**Instructions for the task:** Using the records that appear below, write out exactly the lines from the one with "Al -3.203 2.844 7.803" through the one with "O -5.277 3.983 11.427", keeping both end lines.

**Task input:**

Relaxed structures: P41212 SiO2(100) on F-43m GaSb(110)

3 cells of SiO2(100) on 4 of GaSb(110), with [011] along [1-10]; the film is strained by +2.9% and +0.7% in the plane and −0.4% along its normal. The learned potential PET-MAD placed the film on the substrate, for up to three pairs of terminations. DFT then relaxed up to 6 Å on each side of the interface, with the rest of the substrate held and the rest of the film rigid, and the same atoms of each slab alone.

The interface (44 Ga, 96 O, 44 Sb and 48 Si atoms), relaxed in r2SCAN+rVV10:
232
Lattice="8.6404 0 0 0 12.2194 0 0 0 56" pbc="T T F"
Sb 2.155 1.736 6.843
Sb 6.475 1.736 6.843
Sb 2.155 7.846 6.843
Sb 6.475 7.846 6.843
Ga 4.313 0.458 7.622
Ga 8.633 0.458 7.622
Ga 4.313 6.568 7.622
Ga 8.633 6.568 7.622
Ga 2.165 3.026 9.18
Ga 6.485 3.026 9.18
Ga 2.165 9.136 9.18
Ga 6.485 9.136 9.18
Sb 0.003 4.568 9.308
Sb 4.323 4.568 9.308
Sb 0.003 10.677 9.308
Sb 4.323 10.677 9.308
Sb 2.163 1.552 11.415
Sb 6.483 1.552 11.415
Sb 2.163 7.662 11.415
Sb 6.483 7.662 11.415
Ga 0.003 0.015 11.451
Ga 4.323 0.015 11.451
Ga 0.003 6.124 11.451
Ga 4.323 6.124 11.451
Ga 2.16 3.055 13.597
Ga 6.48 3.055 13.597
Sb 0 4.582 13.597
Sb 4.32 4.582 13.597
Ga 2.16 9.165 13.597
Ga 6.48 9.165 13.597
Sb 0 10.692 13.597
Sb 4.32 10.692 13.597
Ga 0 0 15.757
Ga 4.32 0 15.757
Sb 2.16 1.527 15.757
Sb 6.48 1.527 15.757
Ga 0 6.11 15.757
Ga 4.32 6.11 15.757
Sb 2.16 7.637 15.757
Sb 6.48 7.637 15.757
Ga 2.16 3.055 17.917
Ga 6.48 3.055 17.917
Sb 0 4.582 17.917
Sb 4.32 4.582 17.917
Ga 2.16 9.165 17.917
Ga 6.48 9.165 17.917
Sb 0 10.692 17.917
Sb 4.32 10.692 17.917
Ga 0 0 20.077
Ga 4.32 0 20.077
Sb 2.16 1.527 20.077
Sb 6.48 1.527 20.077
Ga 0 6.11 20.077
Ga 4.32 6.11 20.077
Sb 2.16 7.637 20.077
Sb 6.48 7.637 20.077
Ga 2.16 3.055 22.237
Ga 6.48 3.055 22.237
Sb 0 4.582 22.237
Sb 4.32 4.582 22.237
Ga 2.16 9.165 22.237
Ga 6.48 9.165 22.237
Sb 0 10.692 22.237
Sb 4.32 10.692 22.237
Ga 4.308 0.004 24.381
Sb 6.493 1.509 24.374
Ga 0.02 6.064 24.404
Ga 4.286 6.167 24.358
Sb 6.514 7.59 24.361
Sb 2.114 7.657 24.396
Ga 0.03 12.2 24.449
Sb 2.163 1.566 24.469
Sb 4.332 10.453 26.4
Ga 6.416 3.055 26.497
Sb 4.33 4.683 26.515
Ga 6.599 9.136 26.479
Ga 2.189 3.177 26.635
Sb 8.595 4.59 26.596
Ga 2.05 9.108 26.618
Sb 8.621 10.768 26.701
Ga 4.5 0.243 27.942
Sb 2.253 1.349 28.627
Ga 8.38 0.406 28.67
Ga 4.531 6.15 28.702
Sb 2.152 7.449 28.706
Sb 6.645 7.714 28.693
Sb 6.223 1.897 28.823
Ga 8.622 5.866 28.928
O 4.808 5.106 30.184
O 1.909 8.784 30.168
O 8.298 0.202 30.523
O 4.403 9.392 30.842
O 8.457 2.897 30.871
Si 8.481 4.528 30.939
Si 5.795 8.583 30.972
O 2.573 11.223 31.003
Si 2.703 0.614 31.109
Si 2.826 9.628 31.19
Si 8.618 1.406 31.53
Si 5.571 5.551 31.521
O 7.097 5.022 31.613
O 5.56 7.171 31.697
O 4.096 1.014 31.829
O 1.109 5.005 31.848
O 6.854 9.441 31.825
O 1.538 1.289 31.989
O 2.477 9.197 32.718
O 4.832 5.05 32.837
O 7.738 1.301 32.877
Si 4.415 1.122 33.425
Si 1.506 5.223 33.402
Si 7.363 9.432 33.37
O 0.01 8.463 33.489
O 1.995 6.754 33.631
O 7.836 10.94 33.711
O 5.603 0.089 33.762
O 4.822 2.626 33.829
Si 1.599 8.321 33.771
Si 7.203 0.19 33.917
O 2.645 4.169 33.858
Si 4.252 4.127 33.988
O 3.125 0.676 34.275
O 0.205 4.869 34.277
O 6.14 8.922 34.307
O 1.894 8.829 35.28
O 7.564 0.665 35.405
O 4.695 4.711 35.415
Si 2.668 0.623 35.817
Si 8.428 4.697 35.817
Si 5.548 8.77 35.817
O 1.377 1.572 36.016
O 7.137 5.645 36.016
O 4.257 9.718 36.016
O 7.974 3.179 36.132
O 5.094 7.253 36.132
O 2.213 11.326 36.132
Si 8.434 1.645 36.327
Si 5.554 5.718 36.327
Si 2.674 9.791 36.327
O 3.882 1.114 36.763
O 1.002 5.187 36.763
O 6.762 9.26 36.763
O 8.139 1.195 37.848
O 5.258 5.268 37.848
O 2.378 9.341 37.848
Si 4.401 1.237 38.285
Si 1.521 5.31 38.285
Si 7.281 9.383 38.285
O 5.69 0.285 38.483
O 2.809 4.358 38.483
O 8.57 8.431 38.483
O 4.857 2.753 38.602
O 1.977 6.826 38.602
O 7.737 10.899 38.602
Si 7.273 0.214 38.796
Si 4.393 4.287 38.796
Si 1.513 8.36 38.796
O 3.186 0.747 39.231
O 0.306 4.82 39.231
O 6.066 8.893 39.231
O 7.567 0.666 40.316
O 4.687 4.739 40.316
O 1.807 8.812 40.316
Si 2.668 0.623 40.753
Si 8.428 4.697 40.753
Si 5.548 8.77 40.753
O 1.377 1.572 40.952
O 7.137 5.645 40.952
O 4.257 9.718 40.952
O 7.974 3.179 41.068
O 5.094 7.253 41.068
O 2.213 11.326 41.068
Si 8.434 1.645 41.263
Si 5.554 5.718 41.263
Si 2.674 9.791 41.263
O 3.882 1.114 41.699
O 1.002 5.187 41.699
O 6.762 9.26 41.699
O 8.139 1.195 42.784
O 5.258 5.268 42.784
O 2.378 9.341 42.784
Si 4.401 1.237 43.221
Si 1.521 5.31 43.221
Si 7.281 9.383 43.221
O 5.69 0.285 43.419
O -0.461 8.734 20.315
O -10.153 6.341 20.795
O -2.442 6.659 20.939
O -5.091 6.608 21.023
O 2.003 7.923 21.016
O -8.457 9.69 21.11
O -2.273 10.514 21.092
O 0.512 3.317 21.195
O -2.027 3.926 21.155
Al -1.923 8.589 21.187
O -5.868 10.186 21.176
Cu -9.641 8.009 22.038
Al -5.25 11.638 22.083
Al -3.192 2.905 22.272
Al -2.028 5.475 22.258
Cu 2.129 6.307 22.436
Cu -2.003 7.807 1.09
Cu -9.87 5.683 1.409
Cu -1.139 3.626 1.745
Cu -4.206 6.755 1.768
Cu 1.939 7.038 1.813
Cu -7.146 9.707 1.96
Al -2.233 5.677 2.867
Al 0.869 4.799 2.993
Al -0.274 1.661 3.149
Al -5.183 4.775 3.112
Al -6.128 7.709 3.124
Al -0.203 7.721 3.115
Al 2.78 2.867 3.221
Al -3.183 2.845 3.262
Al -8.068 5.755 3.293
Al -3.001 8.573 3.34
Al 3.814 5.656 3.352
Al -5.036 10.519 3.387
Cu -10.181 6.724 4.138
Cu -7.085 3.732 4.233
Cu -1.105 3.768 4.233
Cu 1.838 6.752 4.292
Cu -4.15 6.702 4.361
Cu -7.124 9.698 4.442
Al 0.935 2.75 5.441
Al -2.068 1.693 5.508
Al -5.057 2.803 5.475
Al -3.136 4.716 5.473
Al -6.166 5.788 5.503
Al -0.15 5.772 5.456
Al -8.125 7.694 5.522
Al -3.188 10.643 5.496
Al -2.071 7.611 5.588
Al -5.103 8.744 5.641
Al -6.2 11.785 5.551
Al 2.789 4.642 5.656
Cu -1.081 3.741 6.62
Cu -10.135 6.71 6.629
Cu -1.114 9.716 6.598
Cu 1.909 6.743 6.74
Cu -4.153 6.732 6.81
Cu -7.155 9.73 6.893
Al -7.97 5.828 7.67
Al -0.185 7.579 7.738
Al -3.138 2.848 7.777
Al -0.09 1.743 7.917
Al -5.074 4.707 7.885
Al 0.899 4.769 7.917
Al -2.174 5.715 7.932
Al -5.086 10.662 7.886
Al 3.944 5.808 7.993
Al -3.122 8.679 7.959
Al -6.12 7.786 8.125
Al -9.172 8.716 8.05
Cu -1.012 9.569 8.905
Cu -1.17 3.754 8.991
Cu -10.145 6.628 9.016
Cu 2.041 6.95 9.213
Cu -4.13 6.76 9.375
Cu -7.156 9.797 9.455
Cu -2.982 10.641 9.591
Al -8.007 7.102 10.111
Al 0.627 8.588 10.246
Al -6.064 5.332 10.32
Al 0.665 3.985 10.467
Al -2.115 7.974 10.481
Al -2.388 2.469 10.581
Al -5.388 11.08 10.619
Al -1.751 5.322 10.823
Al 3.38 5.561 10.761
Al -5.565 8.168 10.876
Al -10.407 7.772 11.082
O -5.325 3.98 11.515
O -4.747 9.691 11.65
O 4.168 7.099 11.709
O -2.753 3.973 11.755
O -0.197 5.016 11.783
O -8.77 7.533 11.801
O -2.22 9.179 11.8
O -11.376 6.435 11.919
O 2.313 5.335 12.14
O -6.266 7.744 12.452
Si -4.138 4.184 12.628
Si -3.482 9.495 12.711
Si -0.67 0.826 12.845
Si 0.924 5.447 12.908
Si -7.737 7.865 13.034
O -4.277 5.674 13.204
O 0.479 6.894 13.505
O -0.398 2.187 13.632
O -8.119 9.334 13.594
O -3.479 10.834 13.605
O -3.674 8.228 13.681
O -4.197 3.103 13.817
O 5.107 5.604 13.854
O 0.956 4.381 14.126
Si -3.885 6.784 14.32
O -7.973 6.854 14.263
Si 1.066 7.907 14.633
Si -7.406 10.295 14.669
Si 0.06 3.224 14.79
Si -8.773 5.593 14.842
O -2.518 6.248 14.999
O -1.263 3.905 15.389
O -5.038 6.984 15.429
O -6.215 9.443 15.379
O -7.729 4.571 15.498
O 2.143 7.071 15.489
O -0.078 8.527 15.594
O 3.57 4.81 15.787
O 0.904 2.438 15.9
O -9.875 6.096 15.914
Si -2 5.162 16.081
Si -5.692 8.194 16.285
Si 2.714 5.96 16.524
Si -0.881 9.628 16.475
O -3.267 4.49 16.811
Si -10.498 7.274 16.844
O -0.99 5.962 17.05
O -6.887 7.46 17.086
O -5.851 4.551 17.306
O 1.509 5.173 17.275
O -4.576 8.805 17.29
O 3.675 6.786 17.515
O -1.944 8.921 17.487
O -11.696 6.655 17.732
O -9.359 7.935 17.792
Si -4.379 4.634 17.963
Si 0.216 5.709 18.104
Si -3.353 9.222 18.227
Si -7.838 7.792 18.35
Si 4.912 6.801 18.549
O -4.049 6.053 18.684
O -3.456 10.752 18.717
O 0.738 7.051 18.792
O -4.241 3.453 19.025
O -7.157 9.117 18.962
O -0.382 4.677 19.173
O -1.112 2.186 19.359
O -7.85 6.636 19.485
O 4.697 5.619 19.608
O -3.414 8.389 19.666

A periodic cell (Al59Cu31O60Si25), relaxed in r2SCAN with the first 33 atoms held:
175
Lattice="6.0007 6.0007 0 -12.0015 6.0007 0 0.1169 0.6609 22.6178" pbc="T T T"
Al 0.619 3.66 0.053
Al -5.55 5.508 0.087
Al 3.239 3.536 0.199
Al -7.924 4.222 0.271
Cu -5.971 8.107 0.367
Cu 0.267 1.267 0.821
Al 4.254 6.035 0.824
Al -0.19 6.169 0.822
Cu -5.81 2.96 0.87
Al -7.875 6.956 1.012
Cu -3.74 4.125 1.244
Al -4.161 9.247 1.242
Si 0.973 8.276 19.82
Si -8.948 5.575 20.029
Si -3.844 6.82 20.084
Si -0.735 3.488 20.204
Si -7.188 10.127 20.227
O -0.461 8.734 20.315
O -10.153 6.341 20.795
O -2.442 6.659 20.939
O -5.091 6.608 21.023
O 2.003 7.923 21.016
O -8.457 9.69 21.11
O -2.273 10.514 21.092
O 0.512 3.317 21.195
O -2.027 3.926 21.155
Al -1.923 8.589 21.187
O -5.868 10.186 21.176
Cu -9.641 8.009 22.038
Al -5.25 11.638 22.083
Al -3.192 2.905 22.272
Al -2.028 5.475 22.258
Cu 2.129 6.307 22.436
Cu -2.007 7.805 1.081
Cu -9.87 5.682 1.417
Cu -1.148 3.59 1.757
Cu -4.195 6.747 1.76
Cu 1.935 7.032 1.817
Cu -7.162 9.681 1.963
Al -2.235 5.652 2.883
Al 0.847 4.775 2.997
Al -5.211 4.77 3.086
Al -6.127 7.684 3.111
Al -0.213 7.68 3.124
Al -0.273 1.624 3.167
Al 2.749 2.839 3.236
Al -3.222 2.845 3.284
Al 3.807 5.626 3.348
Al -8.063 5.735 3.293
Al -3.022 8.547 3.34
Al -5.051 10.496 3.386
Cu -7.095 3.699 4.201
Cu -1.127 3.724 4.25
Cu -10.179 6.688 4.16
Cu -4.158 6.668 4.348
Cu 1.833 6.726 4.294
Cu -7.142 9.659 4.436
Al -0.145 5.715 5.45
Al -2.083 1.662 5.512
Al 0.923 2.693 5.487
Al -5.076 2.783 5.487
Al -3.186 4.686 5.501
Al -6.128 5.703 5.525
Al -8.114 7.625 5.52
Al -3.201 10.605 5.494
Al 2.771 4.612 5.641
Al -2.073 7.535 5.563
Al -5.12 8.696 5.607
Al -6.208 11.756 5.557
Cu -1.106 3.695 6.627
Cu -1.161 9.637 6.551
Cu -10.125 6.644 6.676
Cu 1.913 6.707 6.741
Cu -4.135 6.714 6.799
Cu -7.199 9.673 6.875
Cu -5.012 4.598 7.738
Al -7.891 5.77 7.654
Al -0.191 7.521 7.719
Al -3.203 2.844 7.803
Al 0.889 4.715 7.879
Al -3.124 8.709 7.917
Al -5.145 10.592 7.863
Al -0.03 1.674 8.003
Al -2.219 5.659 7.958
Al 3.965 5.798 7.977
Al -9.23 8.654 8.033
Al -6.055 7.764 8.07
Cu -0.976 9.537 8.832
Cu -1.163 3.703 8.988
Cu -9.99 6.356 9.088
Cu 2.03 6.874 9.208
Cu -4.056 6.837 9.353
Cu -7.194 9.737 9.423
Al -8.498 4.701 10.117
Al -5.867 5.349 10.078
Al -7.923 7.293 10.054
Al 0.634 8.555 10.207
Al 0.712 3.975 10.423
Al -2.064 7.923 10.4
Al -2.396 2.447 10.559
Al -5.516 11.091 10.593
Al -1.703 5.286 10.823
Al 3.367 5.539 10.772
Al -5.533 8.13 10.865
Al -10.394 7.737 11.016
O -5.277 3.983 11.427
O -2.427 9.543 11.563
O -2.72 3.965 11.749
O 4.156 7.11 11.703
O -4.924 9.713 11.7
O -0.147 4.989 11.769
O -8.761 7.572 11.77
O -11.395 6.452 11.897
O 2.363 5.333 12.202
O -6.259 7.638 12.418
Si -4.13 4.166 12.58
Si -3.613 9.555 12.68
Si -0.682 0.848 12.834
Si 0.948 5.425 12.917
Si -7.723 7.832 13.008
O -4.266 5.641 13.195
O -3.504 8.151 13.438
O 0.463 6.858 13.52
O -0.41 2.199 13.632
O -8.043 9.305 13.591
O -3.602 10.796 13.687
O -4.221 3.075 13.76
O 5.104 5.624 13.842
O 0.973 4.36 14.136
O -8.013 6.806 14.214
Si -3.847 6.796 14.242
Si 1.06 7.899 14.615
Si -7.396 10.316 14.657
Si 0.05 3.226 14.795
Si -8.81 5.582 14.863
O -2.514 6.282 14.995
O -5.011 7.12 15.305
O -1.272 3.931 15.371
O -6.191 9.523 15.409
O -7.757 4.551 15.488
O 2.145 7.092 15.49
O -0.079 8.537 15.573
O 3.543 4.811 15.749
O 0.867 2.436 15.922
O -9.875 6.112 15.948
Si -2 5.186 16.071
Si -5.67 8.243 16.266
Si 2.715 5.966 16.51
Si -0.877 9.632 16.465
O -3.269 4.514 16.798
Si -10.498 7.295 16.869
O -0.987 5.975 17.047
O -6.854 7.478 17.06
O -5.845 4.576 17.271
O 1.511 5.183 17.267
O -4.542 8.801 17.281
O 3.702 6.775 17.491
O -1.918 8.927 17.5
O -11.672 6.668 17.779
O -9.333 7.967 17.776
Si -4.38 4.64 17.952
Si 0.218 5.71 18.1
Si -3.333 9.223 18.232
Si -7.814 7.795 18.333
Si 4.912 6.801 18.556
O -4.053 6.054 18.684
O -3.455 10.75 18.718
O 0.741 7.044 18.801
O -4.254 3.45 19.004
O -7.135 9.111 18.964
O -0.38 4.666 19.159
O -1.132 2.185 19.367
O -7.849 6.628 19.459
O 4.683 5.616 19.606
O -3.407 8.387 19.666

A periodic cell (Al59Cu31O60Si25), relaxed in r2SCAN with the first 33 atoms held:
175
Lattice="6.0007 6.0007 0 -12.0015 6.0007 0 0.1169 0.6609 22.6178" pbc="T T T"
Al 0.619 3.66 0.053
Al -5.55 5.508 0.087
Al 3.239 3.536 0.199
Al -7.924 4.222 0.271
Cu -5.971 8.107 0.367
Cu 0.267 1.267 0.821
Al 4.254 6.035 0.824
Al -0.19 6.169 0.822
Cu -5.81 2.96 0.87
Al -7.875 6.956 1.012
Cu -3.74 4.125 1.244
Al -4.161 9.247 1.242
Si 0.973 8.276 19.82
Si -8.948 5.575 20.029
Si -3.844 6.82 20.084
Si -0.735 3.488 20.204
Si -7.188 10.127 20.227
O -0.461 8.734 20.315
O -10.153 6.341 20.795
O -2.442 6.659 20.939
O -5.091 6.608 21.023
O 2.003 7.923 21.016
O -8.457 9.69 21.11
O -2.273 10.514 21.092
O 0.512 3.317 21.195
O -2.027 3.926 21.155
Al -1.923 8.589 21.187
O -5.868 10.186 21.176
Cu -9.641 8.009 22.038
Al -5.25 11.638 22.083
Al -3.192 2.905 22.272
Al -2.028 5.475 22.258
Cu 2.129 6.307 22.436
Cu -2.004 7.804 1.084
Cu -9.874 5.682 1.419
Cu -1.145 3.602 1.745
Cu -4.203 6.753 1.763
Cu 1.942 7.032 1.812
Cu -7.165 9.693 1.974
Al -2.232 5.663 2.867
Al 0.862 4.788 2.982
Al -5.186 4.764 3.102
Al -6.135 7.693 3.118
Al -0.205 7.703 3.113
Al -0.245 1.656 3.16
Al 2.748 2.857 3.244
Al -3.19 2.836 3.264
Al -8.071 5.735 3.29
Al -3.005 8.561 3.337
Al 3.834 5.652 3.363
Al -5.045 10.502 3.395
Cu -7.084 3.714 4.219
Cu -1.104 3.748 4.229
Cu -10.176 6.696 4.159
Cu -4.151 6.685 4.348
Cu 1.847 6.737 4.282
Cu -7.141 9.678 4.452
Al -0.143 5.749 5.427
Al -2.046 1.685 5.503
Al 0.921 2.694 5.513
Al -5.048 2.78 5.461
Al -3.145 4.7 5.467
Al -6.163 5.763 5.485
Al -8.15 7.655 5.526
Al -3.19 10.6 5.497
Al 2.755 4.62 5.647
Al -2.073 7.574 5.578
Al -5.129 8.717 5.625
Al -6.202 11.774 5.553
Cu -1.104 3.762 6.612
Cu -1.114 9.676 6.573
Cu -10.114 6.612 6.675
Cu 1.908 6.719 6.726
Cu -4.152 6.714 6.797
Cu -7.244 9.672 6.895
Cu -0.18 1.599 7.622
Al -7.929 5.785 7.664
Al -0.173 7.558 7.725
Al -3.055 2.745 7.798
Al -5.017 4.637 7.825
Al 0.859 4.759 7.886
Al -2.176 5.697 7.941
Al -3.144 8.724 7.929
Al -5.214 10.636 7.882
Al 3.968 5.847 7.975
Al -9.351 8.627 8.031
Al -6.097 7.776 8.082
Cu -0.981 9.559 8.871
Cu -1.153 3.702 8.983
Cu -10.017 6.346 9.088
Cu 1.999 6.892 9.213
Cu -4.12 6.787 9.364
Cu -7.241 9.754 9.428
Al -8.55 4.707 10.126
Al -7.977 7.303 10.062
Al -5.956 5.355 10.266
Al 0.546 8.479 10.31
Al 0.689 3.998 10.435
Al -2.125 7.92 10.409
Al -2.429 2.455 10.557
Al -5.548 11.096 10.597
Al -1.733 5.279 10.804
Al 3.348 5.545 10.759
Al -5.591 8.148 10.869
Al -10.436 7.735 11.005
O -5.336 3.946 11.506
O -2.482 9.53 11.559
O -2.761 3.969 11.739
O 4.109 7.112 11.714
O -4.969 9.718 11.713
O -0.189 4.999 11.781
O -8.808 7.6 11.781
O -11.438 6.459 11.896
O 2.317 5.292 12.162
O -6.298 7.654 12.433
Si -4.145 4.156 12.611
Si -3.655 9.552 12.688
Si -0.72 0.855 12.838
Si 0.922 5.427 12.914
Si -7.765 7.845 13.017
O -4.289 5.639 13.206
O -3.533 8.15 13.449
O 0.478 6.875 13.511
O -0.44 2.21 13.629
O -8.078 9.314 13.612
O -3.627 10.793 13.692
O -4.191 3.078 13.802
O 5.071 5.634 13.853
O 0.95 4.371 14.14
O -8.046 6.809 14.217
Si -3.857 6.791 14.252
Si 1.067 7.895 14.63
Si -7.408 10.316 14.669
Si 0.041 3.224 14.797
Si -8.822 5.573 14.865
O -2.513 6.271 14.984
O -5.011 7.109 15.327
O -1.272 3.921 15.401
O -6.189 9.517 15.395
O -7.754 4.544 15.468
O 2.142 7.072 15.497
O -0.077 8.53 15.582
O 3.549 4.799 15.783
O 0.878 2.42 15.899
O -9.875 6.09 15.968
Si -2.008 5.185 16.076
Si -5.678 8.244 16.268
Si 2.707 5.954 16.528
Si -0.883 9.631 16.461
O -3.285 4.52 16.793
Si -10.502 7.288 16.867
O -1.001 5.981 17.053
O -6.87 7.484 17.055
O -5.859 4.576 17.275
O 1.496 5.172 17.273
O -4.558 8.808 17.288
O 3.682 6.775 17.51
O -1.933 8.928 17.489
O -11.688 6.67 17.768
O -9.346 7.965 17.78
Si -4.391 4.643 17.953
Si 0.207 5.712 18.103
Si -3.342 9.225 18.232
Si -7.825 7.798 18.333
Si 4.905 6.802 18.56
O -4.06 6.056 18.683
O -3.459 10.751 18.719
O 0.738 7.045 18.798
O -4.257 3.451 19.002
O -7.142 9.114 18.961
O -0.39 4.67 19.162
O -1.132 2.187 19.366
O -7.851 6.629 19.457
O 4.686 5.618 19.611
O -3.408 8.387 19.665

**Response:**
Al -3.203 2.844 7.803
Al 0.889 4.715 7.879
Al -3.124 8.709 7.917
Al -5.145 10.592 7.863
Al -0.03 1.674 8.003
Al -2.219 5.659 7.958
Al 3.965 5.798 7.977
Al -9.23 8.654 8.033
Al -6.055 7.764 8.07
Cu -0.976 9.537 8.832
Cu -1.163 3.703 8.988
Cu -9.99 6.356 9.088
Cu 2.03 6.874 9.208
Cu -4.056 6.837 9.353
Cu -7.194 9.737 9.423
Al -8.498 4.701 10.117
Al -5.867 5.349 10.078
Al -7.923 7.293 10.054
Al 0.634 8.555 10.207
Al 0.712 3.975 10.423
Al -2.064 7.923 10.4
Al -2.396 2.447 10.559
Al -5.516 11.091 10.593
Al -1.703 5.286 10.823
Al 3.367 5.539 10.772
Al -5.533 8.13 10.865
Al -10.394 7.737 11.016
O -5.277 3.983 11.427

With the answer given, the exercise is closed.